PROBLEM REQUIREMENTS
If a line below contains the word "above", count it; give only the total.
• • • • • • •
# ML estimates for real and hypothetical materials (not first-principles results)

[ML-r²SCAN] Sr8VZn7Ir2 (Immm): bulk modulus B_0 = 34.1 GPa
[ML-r²SCAN] Ho3Si2Sn4Pd6 (I-4, #82): bulk modulus B_0 = 112 GPa
[ML-r²SCAN] IrCuAl3 (Cmcm, #63): bulk modulus B_0 = 161 GPa
[ML-r2SCAN+rVV10] Sb2GeS4 (Pnma, #62): bulk modulus B_0 = 25.3 GPa
[ML-r2SCAN+U+rVV10] CsUCl4 (C2/c, #15): bulk modulus B_0 = 19.0 GPa
[ML-r2SCAN+rVV10] TlTiCOCl4 (P-1, #2): bulk modulus B_0 = 16.0 GPa
[ML-r²SCAN] TiNb4B6 (Cmmm): bulk modulus B_0 = 271 GPa
[ML-PBEsol] Mg10CuRh3 (P2_1/c, #14): bulk modulus B_0 = 67 GPa
[ML-r2SCAN+U] RaEr2CoO5 (Immm, #71): bulk modulus B_0 = 146 GPa
[ML-r²SCAN] Cs2CdF4 (I4/mmm, #139): bulk modulus B_0 = 39.0 GPa
[ML-r2SCAN+rVV10] NaScHfO4 (R-3c, #167): bulk modulus B_0 = 108 GPa
[ML-r²SCAN] Ac4Pt3O12 (I4/mmm): bulk modulus B_0 = 162 GPa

{"compound": "non-crystalline In29As36Se35", "method": "ML-r²SCAN+rVV10", "remark": "a learned potential made the glass", "formation energy [eV/atom]": -0.29}
{"compound": "Sn2Ga3Mg8", "space_group": "Cmmm", "method": "ML-r2SCAN", "formation energy per atom [eV/atom]": -0.16}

Estimates, from a fitted model

Columns: ML-estimated volume per atom [Å³]; ML-estimated Young's modulus [GPa]; ML-estimated thermal conductivity λ [W/(m K)]; ML-estimated formation enthalpy [eV/atom]
Eu₂H₆S₃O₁₂ [R3c], 11.2 56 2.6 -1.8
SrMgCoH4, 11.7 97 3.0 -0.41
CeCu₂Sb₂, 22 85 9 -0.61
Gd₇ZnI₁₂, 37 28.5 0.64 -1.4
Ca₀.₃Sr₀.₇H₂, 13.8 71 3.3 -0.61
NaCrNiSn₂O₁₁, 14.7 68 2.6 -1.5
Sr2Co(GeF)2, 19.3 82 6.3 -2.0
Y₃Rh₂Al₃O₁₂, 11.0 245 4.8 -3.0
K2AgSbSe4, 30 21.8 0.55 -0.68
Na2In2SnSe6, 29 24.2 1.0 -0.78
BaFe₂Pb₈F₂₄, 15.4 51 0.8 -2.6
Ga₃Si₄Pt₉, 14.8 161 9 -0.67
BaNa₂FeP₂O₈, 12.7 91 2.1 -2.6
Li7S2Cl3, 16.6 61 3.0 -1.8
KZn₂Zr₄Ru₂Cl₂O₂₄, 16.4 60 1.9 -1.9
Rb₂Tl₆HgSn₆Se₁₇, 30 27.1 0.38 -0.51
Re3H11C6O6, 11.2 22.9 3.0 -0.55
LiAs₄BrO₆, 16.2 46.2 2.5 -1.4
Cs6Fe24CuS26Cl, 21 44.9 1.5 -0.78
Ce4Y5Ge6, 26 102 1.7 -0.9
W2SN2O10 [Cmce], 15.1 54 2.6 -1.4
Nb₄MoC₄, 11.8 402 25 -0.62
NiH₄N₂, 8.1 59 4.7 -0.21
Rb₃YbGe₂O₇, 17.0 82 2.4 -2.4
SrRhF₇ [P2₁/m], 13.2 52 1.8 -2.5
Cs₄Al₂O₅ [C2/c], 21 48.8 1.0 -2.5
PbI₄, 44 14.6 0.45 -0.32
K₂NbAgO₄, 18.4 38.7 1.2 -2.1
YbCu₃Al₆.₉₇Ga₀.₀₃, 15.9 157 37 -0.31
HfAs₃N₂Cl₁₃, 27 14.4 0.9 -0.9
H3Br3O2 [P21/c], 18.0 13.1 1.3 -0.48
Ce₃Y₂I₂, 34 46.1 1.7 -0.8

# Output of a DFT surrogate (not calculations)

the SrZr₀.₅Sn₀.₅O₃/Ba₀.₅Ca₀.₅Zr₀.₂₅Hf₀.₇₅O₃ interface, strained to LaLuO₃ (001) was studied in an ML model of a dielectric-dependent hybrid with spin–orbit coupling (remark: this method failed a lab check), where its conduction-band offset (Ba₀.₅Ca₀.₅Zr₀.₂₅Hf₀.₇₅O₃ minus SrZr₀.₅Sn₀.₅O₃) equals -0.46 eV.

β-Al1.5Ga0.5O3/β-Al0.75In0.5Ga0.75O3 on β-Ga2O3(−201) was studied in an ML model of a dielectric-dependent hybrid with spin–orbit coupling (remark: this method failed a lab check), where its conduction-band offset (β-Al₀.₇₅In₀.₅Ga₀.₇₅O₃ minus β-Al₁.₅Ga₀.₅O₃) equals -1.02 eV.

Within an ML model of a dielectric-dependent hybrid with spin–orbit coupling, the β-(In₀.₁₂₅Ga₀.₈₇₅)₂O₃/β-(Al₀.₃₇₅Ga₀.₆₂₅)₂O₃ interface, strained to β-AlIn₀.₂₅Ga₀.₇₅O₃ (001) (remark: this method failed a lab check) is found to have a conduction-band offset (β-Al₀.₇₅Ga₁.₂₅O₃ minus β-In₀.₂₅Ga₁.₇₅O₃) of 0.84 eV.

Within an ML model of a dielectric-dependent hybrid with spin–orbit coupling, the SrSnO₃/Ba₀.₅Pb₀.₅SnO₃ interface, strained to SrTiO₃ (001) (remark: this method failed a lab check) is found to have a conduction-band offset (Ba₀.₅Pb₀.₅SnO₃ minus SrSnO₃) of -0.67 eV.

Ca0.5Pb0.5Hf0.25Sn0.75O3/Ba0.5Pb0.5TiO3 on NdScO3(001) was studied in an ML model of a dielectric-dependent hybrid with spin–orbit coupling (remark: this method failed a lab check), where its conduction-band offset (Ba₀.₅Pb₀.₅TiO₃ minus Ca₀.₅Pb₀.₅Hf₀.₂₅Sn₀.₇₅O₃) equals -1.54 eV.

the β-(Al₀.₃₇₅Ga₀.₆₂₅)₂O₃/β-(In₀.₁₂₅Ga₀.₈₇₅)₂O₃ interface, strained to β-Al₀.₂₅Ga₁.₇₅O₃ (001) was studied in an ML model of a dielectric-dependent hybrid with spin–orbit coupling (remark: this method failed a lab check), where its conduction-band offset (β-In₀.₂₅Ga₁.₇₅O₃ minus β-Al₀.₇₅Ga₁.₂₅O₃) equals -0.83 eV.

Within an ML model of a dielectric-dependent hybrid with spin–orbit coupling, the KTa₀.₇₅Nb₀.₂₅O₃/Sr₀.₅Pb₀.₅HfO₃ interface, strained to SrZr₀.₂₅Ti₀.₇₅O₃ (001) (remark: this method failed a lab check) is found to have a conduction-band offset (Sr₀.₅Pb₀.₅HfO₃ minus KTa₀.₇₅Nb₀.₂₅O₃) of 1.47 eV.

Within an ML model of a dielectric-dependent hybrid with spin–orbit coupling, the β-(In₀.₁₂₅Ga₀.₈₇₅)₂O₃/β-Al₀.₂₅In₀.₂₅Ga₁.₅O₃ interface, strained to β-Al₁.₅Ga₀.₅O₃ (001) (remark: this method failed a lab check) is found to have a conduction-band offset (β-Al₀.₂₅In₀.₂₅Ga₁.₅O₃ minus β-In₀.₂₅Ga₁.₇₅O₃) of 0.20 eV.

Within an ML model of a dielectric-dependent hybrid with spin–orbit coupling, the KNbO₃/NaTa₀.₂₅Sb₀.₇₅O₃ interface, strained to PrScO₃ (001) (remark: this method failed a lab check) is found to have a conduction-band offset (NaTa₀.₂₅Sb₀.₇₅O₃ minus KNbO₃) of 0.13 eV.

Within an ML model of a dielectric-dependent hybrid with spin–orbit coupling, the β-(Al₀.₃₇₅Ga₀.₆₂₅)₂O₃/β-(In₀.₁₂₅Ga₀.₈₇₅)₂O₃ interface, strained to β-Al₁.₂₅Ga₀.₇₅O₃ (010) (remark: this method failed a lab check) is found to have a conduction-band offset (β-In₀.₂₅Ga₁.₇₅O₃ minus β-Al₀.₇₅Ga₁.₂₅O₃) of -1.14 eV.

Within an ML model of a dielectric-dependent hybrid with spin–orbit coupling, the LaAl₀.₇₅Sc₀.₂₅O₃/SrSnO₃ interface, strained to SrTiO₃ (001) (remark: this method failed a lab check) is found to have a conduction-band offset (SrSnO₃ minus LaAl₀.₇₅Sc₀.₂₅O₃) of -2.12 eV.

Within an ML model of a dielectric-dependent hybrid with spin–orbit coupling, the BaTiO₃/PbHf₀.₅Sn₀.₅O₃ interface, strained to BiInO₃ (001) (remark: this method failed a lab check) is found to have a conduction-band offset (PbHf₀.₅Sn₀.₅O₃ minus BaTiO₃) of 0.76 eV.

Within an ML model of a dielectric-dependent hybrid with spin–orbit coupling, the β-Al₀.₅In₀.₂₅Ga₁.₂₅O₃/β-Al₀.₇₅In₀.₂₅GaO₃ interface, strained to β-Al₀.₅Ga₁.₅O₃ (010) (remark: this method failed a lab check) is found to have a conduction-band offset (β-Al₀.₇₅In₀.₂₅GaO₃ minus β-Al₀.₅In₀.₂₅Ga₁.₂₅O₃) of 0.30 eV.

the KNbO₃/KTa₀.₇₅Nb₀.₂₅O₃ interface, strained to KTaO₃ (001) was studied in an ML model of a dielectric-dependent hybrid with spin–orbit coupling (remark: this method failed a lab check), where its conduction-band offset (KTa₀.₇₅Nb₀.₂₅O₃ minus KNbO₃) equals 0.42 eV.

NaNbO3/PbTiO3 on SrTiO3(001) was studied in an ML model of a dielectric-dependent hybrid with spin–orbit coupling (remark: this method failed a lab check), where its conduction-band offset (PbTiO₃ minus NaNbO₃) equals 0.19 eV.

Within an ML model of a dielectric-dependent hybrid with spin–orbit coupling, KNbO3/CaZrO3 on La0.5Bi0.5AlO3(001) (remark: this method failed a lab check) is found to have a conduction-band offset (CaZrO₃ minus KNbO₃) of 2.96 eV.

Within an ML model of a dielectric-dependent hybrid with spin–orbit coupling, the β-(Al₀.₁₂₅Ga₀.₈₇₅)₂O₃/β-Al₁.₂₅In₀.₂₅Ga₀.₅O₃ interface, strained to β-Al₀.₇₅In₀.₅Ga₀.₇₅O₃ (001) (remark: this method failed a lab check) is found to have a conduction-band offset (β-Al₁.₂₅In₀.₂₅Ga₀.₅O₃ minus β-Al₀.₂₅Ga₁.₇₅O₃) of 0.47 eV.

the β-(Al₀.₃₇₅Ga₀.₆₂₅)₂O₃/β-Al₁.₂₅In₀.₅Ga₀.₂₅O₃ interface, strained to β-Al₀.₅In₀.₂₅Ga₁.₂₅O₃ (001) was studied in an ML model of a dielectric-dependent hybrid with spin–orbit coupling (remark: this method failed a lab check), where its conduction-band offset (β-Al₁.₂₅In₀.₅Ga₀.₂₅O₃ minus β-Al₀.₇₅Ga₁.₂₅O₃) equals -0.13 eV.

Within an ML model of a dielectric-dependent hybrid with spin–orbit coupling, K0.5Ag0.5NbO3/SrSnO3 on KTa0.25Nb0.75O3(001) (remark: this method failed a lab check) is found to have a conduction-band offset (SrSnO₃ minus K₀.₅Ag₀.₅NbO₃) of 0.83 eV.

the LaAl₀.₂₅Lu₀.₇₅O₃/KTa₀.₅Nb₀.₅O₃ interface, strained to NaNbO₃ (001) was studied in an ML model of a dielectric-dependent hybrid with spin–orbit coupling (remark: this method failed a lab check), where its conduction-band offset (KTa₀.₅Nb₀.₅O₃ minus LaAl₀.₂₅Lu₀.₇₅O₃) equals -3.62 eV.

Within an ML model of a dielectric-dependent hybrid with spin–orbit coupling, La0.5Bi0.5Al0.75Sc0.25O3/NaTa0.75Nb0.25O3 on SrHf0.25Ti0.75O3(001) (remark: this method failed a lab check) is found to have a conduction-band offset (NaTa₀.₇₅Nb₀.₂₅O₃ minus La₀.₅Bi₀.₅Al₀.₇₅Sc₀.₂₅O₃) of -0.57 eV.

Within an ML model of a dielectric-dependent hybrid with spin–orbit coupling, the β-(Al₀.₂₅Ga₀.₇₅)₂O₃/β-Al₂O₃ interface, strained to β-Ga₂O₃ (001) (remark: this method failed a lab check) is found to have a conduction-band offset (β-Al₂O₃ minus β-Al₀.₅Ga₁.₅O₃) of 1.43 eV.

Within an ML model of a dielectric-dependent hybrid with spin–orbit coupling, BiLuO3/Ba0.5Ca0.5HfO3 on Ba0.5Sr0.5HfO3(001) (remark: this method failed a lab check) is found to have a conduction-band offset (Ba₀.₅Ca₀.₅HfO₃ minus BiLuO₃) of 1.18 eV.

Within an ML model of a dielectric-dependent hybrid with spin–orbit coupling, PbHf0.5Ti0.5O3/Ba0.5Sr0.5HfO3 on BaTiO3(001) (remark: this method failed a lab check) is found to have a conduction-band offset (Ba₀.₅Sr₀.₅HfO₃ minus PbHf₀.₅Ti₀.₅O₃) of 1.50 eV.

formula & symmetry & functional & result \\
\hline
Co4 Pt4 Rb1(130) surface & I4/m, no. 87 & ML-DFT-r2SCAN & electron work function 3.66 eV \\
Mo1 O4 Sn1(100) surface & Cmmm, no. 65 & ML-DFT-r2SCAN & surface energy 1.14 J/m2 \\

- yttrium-indium-tellurium-sulfur glass (29 at.% Y, 21 at.% In, 19 at.% Te and 31 at.% S): ML-r2SCAN+rVV10 (remark: a learned potential made the glass) Young's modulus 44.0 GPa
- tin-germanium-tellurium glass (42 at.% Sn, 41 at.% Ge and 17 at.% Te): ML-r2SCAN+rVV10 (remark: a learned potential made the glass) Young's modulus 48.9 GPa
- glassy niobium-lanthanum (79 at.% Nb and 21 at.% La): ML-r2SCAN (remark: a learned potential made the glass; the modulus is about 15% above a fully relaxed glass's) Young's modulus 58 GPa
- amorphous Bi40Te28Al26W6 oxide: ML-r2SCAN+rVV10 (remark: a learned potential made the glass) Young's modulus 52.8 GPa
- amorphous C42N27Si31 at 2.998 g/cm³: ML-r2SCAN+rVV10 (remark: a learned potential made the glass) Young's modulus 297 GPa
- Si$_{32.4}$Sr$_4$O$_{53.5}$N$_{10.2}$ glass: ML-r2SCAN+rVV10 (remark: a learned potential made the glass) Young's modulus 83 GPa
- indium-barium-selenium glass (29 at.% In, 23 at.% Ba and 48 at.% Se): ML-r2SCAN+rVV10 (remark: a learned potential made the glass) Young's modulus 32.1 GPa
- Zn-La-Ge-Zr-O glass (cation ratio Zn:La:Ge:Zr = 53:18:18:11): ML-r2SCAN+rVV10 (remark: a learned potential made the glass) Young's modulus 89 GPa
- amorphous Ti62Al20Mg18 oxide: ML-r2SCAN+rVV10 (remark: a learned potential made the glass) Young's modulus 129 GPa
- glassy iron-scandium-boron (73 at.% Fe, 5 at.% Sc and 22 at.% B): ML-r2SCAN (remark: a learned potential made the glass; the modulus is about 15% above a fully relaxed glass's) Young's modulus 165 GPa
- germanium-antimony-selenium glass (39 at.% Ge, 10 at.% Sb and 51 at.% Se): ML-r2SCAN+rVV10 (remark: a learned potential made the glass) Young's modulus 27.0 GPa
- amorphous Sb18As24S58: ML-r2SCAN+rVV10 (remark: a learned potential made the glass) Young's modulus 17.0 GPa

Crystal, Functional, Remark, E [GPa]
amorphous Si97Ni3 oxide, ML-r2SCAN+rVV10, a learned potential made the glass, 68
amorphous silicon zinc boron oxide (Si₀.₆₂Zn₀.₂₃B₀.₁₅O₁.₆₉₅), ML-r2SCAN+rVV10, a learned potential made the glass, 55
"a-Al–Y–Hf–O (15.8 at.% Al, 15.8 at.% Y, 6.9 at.% Hf and 61.4 at.% O)", ML-r2SCAN+rVV10, a learned potential made the glass, 129
"Co-Fe-Ta-Nb metallic glass (29 at.% Fe, 16 at.% Ta and 13 at.% Nb, balance Co)", ML-r2SCAN, a learned potential made the glass; the modulus is about 15% above a fully relaxed glass's, 154
amorphous tin silicon indium zinc oxide (Sn₀.₄₄Si₀.₂₄In₀.₂Zn₀.₁₂O₁.₇₈), ML-r2SCAN+rVV10, a learned potential made the glass, 103
a-SiC₀.₇₈₆ (2.310 g/cc), ML-r2SCAN+rVV10, a learned potential made the glass, 168
amorphous Ni53Ta37Zr10 oxide, ML-r2SCAN+rVV10, a learned potential made the glass, 106
"a-Si₀.₃₁₈B₀.₄₃₅N₀.₂₄₇:H (15 at.% H, 2.419 g/cc)", ML-r2SCAN+rVV10, a learned potential made the glass, 176
amorphous Sn oxide, ML-r2SCAN+rVV10, a learned potential made the glass, 128
amorphous aluminum silicon boron oxide (Al₀.₃₈Si₀.₃₄B₀.₂₈O₁.₆₇), ML-r2SCAN+rVV10, a learned potential made the glass, 68
"a-Ge-Se-Sb (34 at.% Se and 15 at.% Sb, balance Ge)", ML-r2SCAN+rVV10, a learned potential made the glass, 40
amorphous silicon boron lithium oxide (Si₀.₅₅B₀.₃₃Li₀.₁₂O₁.₆₅₅), ML-r2SCAN+rVV10, a learned potential made the glass, 50
a-B₃N₂ (3.126 g/cc), ML-r2SCAN+rVV10, a learned potential made the glass, 586
amorphous Ti59La41 oxide, ML-r2SCAN+rVV10, a learned potential made the glass, 99
amorphous Al42Si41Y17 oxide, ML-r2SCAN+rVV10, a learned potential made the glass, 98
amorphous Zn41Hf32Mg27 oxide, ML-r2SCAN+rVV10, a learned potential made the glass, 117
• • • • • • •
RESULT
3